__Task details__:
Reproduce each of the entries that follow, exactly.

__Record set__:

:::

- Cs2Pt3O4 in Fmmm, (001) surface, from the bulk band edges: ML-r²SCAN+rVV10 ionization potential 1.98 eV
- interface of Al0.125In0.875P with Al0.4375Ga0.5625As0.8125Sb0.1875, (001) orientation, at the in-plane lattice constant of GaAs: ML-HSE06 + spin-orbit coupling (remark: this method failed a lab check) electron barrier from the first layer into the second 0.34 eV
- PtSc2ZrO6 in C2/m, (110) surface: an ML model of the study of adsorption in HSE06+D4 (starting from r²SCAN's structures) adsorption energy of O by HSE06+D4 2.31 eV
- amorphous Ge35S13Sb29Te23: ML-r²SCAN+rVV10 (remark: a learned potential made the glass) density 5.33 g/cm³
- GaLu/a-HfSiO4 stack: ML-r2SCAN meta-GGA (remark: a learned potential made the glass) unrelaxed work of separation 2.33 J/m²
- lithium mercury uranium chloride LiHgUCl6 in P-42m: ML-HSE06 hybrid DFT predicted band gap 2.17 eV
- cubic GaAs(100)/cubic Co3O4(100) junction: ML-r²SCAN+rVV10 (remark: this method failed a lab check) work of separation 2.52 J/m²
- Ag-Zn-Ga compound Ag3Zn2Ga6 in R-3m: ML-r2SCAN meta-GGA predicted band gap 0.00 eV
- Bi3Ni on amorphous ZrO2 with 4.5 O/nm² between them: ML-r2SCAN meta-GGA (remark: a learned potential made the glass; this method failed a lab check) effective work function 4.80 eV
- C20H10O18Sc2 in P-1: ML-r²SCAN+rVV10 predicted band gap 2.89 eV
- Ba3CdB8S16 in P2: ML-r2SCAN meta-GGA shear modulus 24.1 GPa
- magnesium indium selenide Mg3In2Se6 in R3, Se-on-Mg antisite defect: ML-HSE06 hybrid DFT (remark: further charges may be stable) transition level above valence band (+1/0) 0.66 eV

:::

__Exercise solution__:
- Cs2Pt3O4 in Fmmm, (001) surface, from the bulk band edges: ML-r²SCAN+rVV10 ionization potential 1.98 eV
- interface of Al0.125In0.875P with Al0.4375Ga0.5625As0.8125Sb0.1875, (001) orientation, at the in-plane lattice constant of GaAs: ML-HSE06 + spin-orbit coupling (remark: this method failed a lab check) electron barrier from the first layer into the second 0.34 eV
- PtSc2ZrO6 in C2/m, (110) surface: an ML model of the study of adsorption in HSE06+D4 (starting from r²SCAN's structures) adsorption energy of O by HSE06+D4 2.31 eV
- amorphous Ge35S13Sb29Te23: ML-r²SCAN+rVV10 (remark: a learned potential made the glass) density 5.33 g/cm³
- GaLu/a-HfSiO4 stack: ML-r2SCAN meta-GGA (remark: a learned potential made the glass) unrelaxed work of separation 2.33 J/m²
- lithium mercury uranium chloride LiHgUCl6 in P-42m: ML-HSE06 hybrid DFT predicted band gap 2.17 eV
- cubic GaAs(100)/cubic Co3O4(100) junction: ML-r²SCAN+rVV10 (remark: this method failed a lab check) work of separation 2.52 J/m²
- Ag-Zn-Ga compound Ag3Zn2Ga6 in R-3m: ML-r2SCAN meta-GGA predicted band gap 0.00 eV
- Bi3Ni on amorphous ZrO2 with 4.5 O/nm² between them: ML-r2SCAN meta-GGA (remark: a learned potential made the glass; this method failed a lab check) effective work function 4.80 eV
- C20H10O18Sc2 in P-1: ML-r²SCAN+rVV10 predicted band gap 2.89 eV
- Ba3CdB8S16 in P2: ML-r2SCAN meta-GGA shear modulus 24.1 GPa
- magnesium indium selenide Mg3In2Se6 in R3, Se-on-Mg antisite defect: ML-HSE06 hybrid DFT (remark: further charges may be stable) transition level above valence band (+1/0) 0.66 eV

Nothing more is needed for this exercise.